Your answer should consist of the lines holding "chloroboron", copied from the material below.
• • • •
DFT results

Task: estimate the ωB97X-D3(BJ) result for an intermediate of the gas-phase ligand exchange ScCl3 + BH3 → ScHCl2 + BH2Cl (singlet, with both the old and the new bonds).
Answer: B–Cl separation for the bond created by the reaction 1.98 Å and Mayer bond order of the B–Cl bond formed in the reaction 0.74

Q: What does ωB97X-D3(BJ) give for gaseous BCl2(OMe)⁻ (doublet, anion of: dichloro(methoxy)borane) (remark: the ion is at best metastable)?
A: The distance from central B to ligand Cl is 1.907 Å, the boron–oxygen distance is 1.409 Å, the angle subtended at B by two Cl atoms is 109 deg and the angle Cl-B-O is 113 deg.

Task: estimate the ωB97X-D3(BJ) result for the first-order saddle point on the gas-phase ligand-exchange pathway from BCl3 + SiH4 to BHCl2 + SiH3Cl (along the singlet reaction coordinate).
Answer: d(B–Cl) of the breaking bond 1.92 Å, Mayer bond order of the scissile boron–chlorine bond 0.85, d(Si–H) of the breaking bond 1.76 Å, Mayer bond order of the scissile silicon–hydrogen bond 0.38, incipient B–H bond distance 1.27 Å and Mayer bond order of the forming B-H bond 0.57

Q: What does PBE0-D3(BJ) give for gaseous [BCl2(NEtMe)]2?
A: The distance from the central B to the ligand Cl atom is 1.826 Å, the r_min(B–N), centre to ligand is 1.609 Å, the largest B-N separation between central B and a ligand N is 1.613 Å, the partial charge on the central B from IAO population analysis is 0.21 e, the Q_Bader of the central B is 2.08 e and the central atom–central atom distance is 2.203 Å.

Task: estimate the ωB97X-D3(BJ) result for gaseous BCl(OH)2⁺ (doublet, cation of: chlorodihydroxyborane).
Answer: boron–chlorine distance 1.962 Å, distance from central B to ligand O 1.310 Å, angle Cl-B-O 107 deg and angle subtended at B by two O atoms 147 deg

Task: estimate the ωB97X-D3(BJ) result for the transition structure for Mo(BCl2O)Cl5 formation by gas-phase addition of BCl3 to MoOCl4 (singlet pathway, elementary step 1 of 2).
Answer: B–Cl distance (bond broken in the reaction) 1.82 Å, Mayer bond index of the B-Cl bond that the reaction cleaves 1.02, Mo–Cl separation for the bond created by the reaction 2.85 Å, Mayer bond order of the Mo–Cl bond formed in the reaction 0.37, B–O separation for the bond created by the reaction 1.93 Å and Mayer bond order of the B–O bond formed in the reaction 0.36

Q: What does ωB97X-D3(BJ) give for the reactant complex of the gas-phase ligand exchange ScCp2Cl + BH3 → ScHCp2 + BH2Cl (singlet state)?
A: The B–Cl separation for the bond created by the reaction is 4.07 Å and the Mayer bond order of the B–Cl bond formed in the reaction is 0.00.

Q: What does ωB97X-D3(BJ) give for the metathesis reaction BCl3 + SiH4 → BHCl2 + SiH3Cl in the gas phase?
A: The R_B–Cl (reacting bond in reactant 1) is 1.74 Å, the Mayer bond index for the B-Cl bond that reacts in the first reactant is 1.33, the Hirshfeld partial charge on the B atom of the first reactant is 0.16 e, the second reactant's reacting Si–H bond length is 1.48 Å, the Si–H Mayer bond order in the second reactant (reacting bond) is 0.96 and the Si Hirshfeld charge (reactant 2) is 0.29 e.

Q: What does ωB97X-D3(BJ) give for a ligand-exchange intermediate for CuCl(g) + BH3(g) → CuH(g) + BH2Cl(g) (singlet, both breaking and forming bonds present)?
A: The B–Cl separation for the bond created by the reaction is 2.04 Å and the Mayer bond order of the B–Cl bond formed in the reaction is 0.69.

Task: estimate the ωB97X-D3(BJ) result for gaseous BCl(AsH3)⁺ (doublet, cation of: (arsine)chloroboron).
Answer: boron–chlorine distance 1.664 Å, boron–arsenic distance 2.052 Å and angle As-B-Cl 126 deg

Task: estimate the ωB97X-D3(BJ) result for the reactant complex of the gas-phase ligand exchange RuCl2(CO)3 + BH3 → RuHCl(CO)3 + BH2Cl (singlet).
Answer: B–Cl separation for the bond created by the reaction 3.30 Å and Mayer bond order of the B–Cl bond formed in the reaction 0.00

Q: What does ωB97X-D3(BJ) give for the gas-phase formation of BCl2NHNH2 and HCl from BCl3 and N2H4 by protonolysis?
A: The R_B–Cl (reacting bond in reactant 1) is 1.74 Å, the Mayer bond index for the B-Cl bond that reacts in the first reactant is 1.33, the Hirshfeld partial charge on the B atom of the first reactant is 0.16 e, the second reactant's reacting H–N bond length is 1.02 Å and the H–N Mayer bond order in the second reactant (reacting bond) is 0.99.

Q: What does ωB97X-D3(BJ) give for the gas-phase MoO2Cl2···BH3 adduct formed prior to ligand exchange to MoH(O)2Cl and BH2Cl (singlet state)?
A: The B–Cl separation for the bond created by the reaction is 3.64 Å and the Mayer bond order of the B–Cl bond formed in the reaction is 0.00.

Task: estimate the PBE0-D3(BJ) result for gaseous BCl3(NH2Me).
Answer: distance from the central B to the ligand Cl atom 1.828 Å, distance from the central B to the ligand N atom 1.612 Å, partial charge on the central B from IAO population analysis 0.14 e and Q_Bader of the central B 2.05 e

Q: What does ωB97X-D3(BJ) give for the reactant complex of the gas-phase ligand exchange Ni(tmeda)Cl2 + BH3 → NiH(tmeda)Cl + BH2Cl (triplet; tmeda: tetramethylethylenediamine)?
A: The B–Cl separation for the bond created by the reaction is 2.06 Å and the Mayer bond order of the B–Cl bond formed in the reaction is 0.62.

Q: What does ωB97X-D3(BJ) give for the gas-phase formation of BCl2OOH and HCl from BCl3 and H2O2 by protonolysis?
A: The R_B–Cl (reacting bond in reactant 1) is 1.74 Å, the Mayer bond index for the B-Cl bond that reacts in the first reactant is 1.33, the Hirshfeld partial charge on the B atom of the first reactant is 0.16 e, the second reactant's reacting H–O bond length is 0.97 Å and the H–O Mayer bond order in the second reactant (reacting bond) is 0.98.

Task: estimate the ωB97X-D3(BJ) result for the product adduct in the gas-phase ligand-exchange reaction of IrCl(CO)3 with BH3 to give IrH(CO)3 and BH2Cl (singlet state).
Answer: B–Cl separation for the bond created by the reaction 1.82 Å and Mayer bond order of the B–Cl bond formed in the reaction 1.12

Task: estimate the ωB97X-D3(BJ) result for the transition state of the gas-phase abstraction BCl3 + SiH3 → BCl2 + SiH3Cl (doublet path).
Answer: d(B–Cl) of the breaking bond 2.35 Å, Mayer bond order of the scissile boron–chlorine bond 0.37, incipient Si–Cl bond distance 2.13 Å and Mayer bond order of the forming Si-Cl bond 0.91

Q: What does ωB97X-D3(BJ) give for gaseous BCl2I⁺ (doublet, cation of: dichloroiodoborane)?
A: The distance from central B to ligand Cl is 1.689 Å, the boron–iodine distance is 2.218 Å, the angle subtended at B by two Cl atoms is 132 deg and the angle Cl-B-I is 114 deg.

Task: estimate the ωB97X-D3(BJ) result for the transition state for the gas-phase protolysis reaction BCl3 + (CH3)2NNH2 → BCl2NHN(CH3)2 + HCl (along the singlet reaction coordinate).
Answer: d(B–Cl) of the breaking bond 2.65 Å, Mayer bond order of the scissile boron–chlorine bond 0.34, d(H–N) of the breaking bond 1.19 Å, Mayer bond order of the scissile hydrogen–nitrogen bond 0.50, incipient B–N bond distance 1.52 Å and Mayer bond order of the forming B-N bond 1.02

Task: estimate the ωB97X-D3(BJ) result for gaseous BCl2Br⁻ (doublet, anion of: bromodichloroborane).
Answer: distance from central B to ligand Cl 1.840 Å, boron–bromine distance 2.025 Å, angle Br-B-Cl 112 deg and angle subtended at B by two Cl atoms 113 deg

Q: What does ωB97X-D3(BJ) give for the first-order saddle point on the gas-phase ligand-exchange pathway from PtCl2(CO)2 + BH3 to PtHCl(CO)2 + BH2Cl (along the singlet reaction coordinate)?
A: The incipient B–Cl bond distance is 2.00 Å and the Mayer bond order of the forming B-Cl bond is 0.68.

Task: estimate the ωB97X-D3(BJ) result for the transition state of the gas-phase ligand exchange BCl3 + Al(N(CH3)2)3 → BCl2N(CH3)2 + Al(N(CH3)2)2Cl (singlet pathway, elementary step 2 of 2).
Answer: B–Cl distance (bond broken in the reaction) 2.31 Å, Mayer bond index of the B-Cl bond that the reaction cleaves 0.45, Al–N distance (bond broken in the reaction) 2.04 Å, Mayer bond index of the Al-N bond that the reaction cleaves 0.54, B–N separation for the bond created by the reaction 1.52 Å and Mayer bond order of the B–N bond formed in the reaction 0.98

Task: estimate the ωB97X-D3(BJ) result for gaseous BCl(AsH3)⁻ (doublet, rearranged, anion of: (arsine)chloroboron).
Answer: boron–chlorine distance 1.872 Å and boron–arsenic distance 2.046 Å

Task: estimate the ωB97X-D3(BJ) result for the gas-phase ligand exchange BCl3 + Al(N(CH3)2)3 → BCl2N(CH3)2 + Al(N(CH3)2)2Cl.
Answer: R_B–Cl (reacting bond in reactant 1) 1.74 Å, Mayer bond index for the B-Cl bond that reacts in the first reactant 1.33, Hirshfeld partial charge on the B atom of the first reactant 0.16 e, second reactant's reacting Al–N bond length 1.78 Å, Al–N Mayer bond order in the second reactant (reacting bond) 1.11 and Al Hirshfeld charge (reactant 2) 0.58 e

Q: What does PBE0-D3(BJ) give for gaseous BCl?
A: The distance from the central B to the ligand Cl atom is 1.717 Å, the partial charge on the central B from IAO population analysis is -0.04 e and the Q_Bader of the central B is 0.76 e.

Task: estimate the ωB97X-D3(BJ) result for gaseous BCl(NMe2)⁻ (singlet, anion of: chloro(dimethylamido)boron).
Answer: boron–chlorine distance 1.960 Å, boron–nitrogen distance 1.439 Å and angle Cl-B-N 107 deg

Q: What does ωB97X-D3(BJ) give for a gas-phase WOCl4 + BCl3 → W(BCl2O)Cl5 addition intermediate (singlet, both breaking and forming bonds present)?
A: The B–Cl distance (bond broken in the reaction) is 2.03 Å, the Mayer bond index of the B-Cl bond that the reaction cleaves is 0.70, the W–Cl separation for the bond created by the reaction is 2.51 Å, the Mayer bond order of the W–Cl bond formed in the reaction is 0.60, the B–O separation for the bond created by the reaction is 1.48 Å and the Mayer bond order of the B–O bond formed in the reaction is 0.83.

Q: What does ωB97X-D3(BJ) give for BCl3 + SiHCl3 → BCl2SiCl3 + HCl (silylation, gas phase)?
A: The R_B–Cl (reacting bond in reactant 1) is 1.74 Å, the Mayer bond index for the B-Cl bond that reacts in the first reactant is 1.33, the Hirshfeld partial charge on the B atom of the first reactant is 0.16 e, the second reactant's reacting H–Si bond length is 1.47 Å and the H–Si Mayer bond order in the second reactant (reacting bond) is 0.94.

Task: estimate the ωB97X-D3(BJ) result for gaseous BCl(OMe)⁺ (singlet, cation of: chloro(methoxo)boron).
Answer: boron–chlorine distance 1.636 Å, boron–oxygen distance 1.222 Å and angle Cl-B-O 180 deg

Q: What does ωB97X-D3(BJ) give for the TS of the silylation BCl3(g) + Si2Cl6(g) → BCl2SiCl3(g) + SiCl4(g) (along the singlet reaction coordinate)?
A: The d(B–Cl) of the breaking bond is 1.83 Å, the Mayer bond order of the scissile boron–chlorine bond is 1.05, the scissile Si–Si bond length is 2.76 Å, the MBO(Si–Si) for the bond being broken is 0.42, the incipient B–Si bond distance is 2.37 Å and the Mayer bond order of the forming B-Si bond is 0.45.

Q: What does ωB97X-D3(BJ) give for the BCl3···SiCl3 pre-reaction complex for gas-phase abstraction leading to BCl2 + SiCl4 (doublet spin state)?
A: The B–Cl distance (bond broken in the reaction) is 1.78 Å, the Mayer bond index of the B-Cl bond that the reaction cleaves is 1.23, the Si–Cl separation for the bond created by the reaction is 3.07 Å and the Mayer bond order of the Si–Cl bond formed in the reaction is 0.09.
• • • •
## EXERCISE SOLUTION:
Task: estimate the ωB97X-D3(BJ) result for gaseous BCl(AsH3)⁺ (doublet, cation of: (arsine)chloroboron).
Task: estimate the ωB97X-D3(BJ) result for gaseous BCl(AsH3)⁻ (doublet, rearranged, anion of: (arsine)chloroboron).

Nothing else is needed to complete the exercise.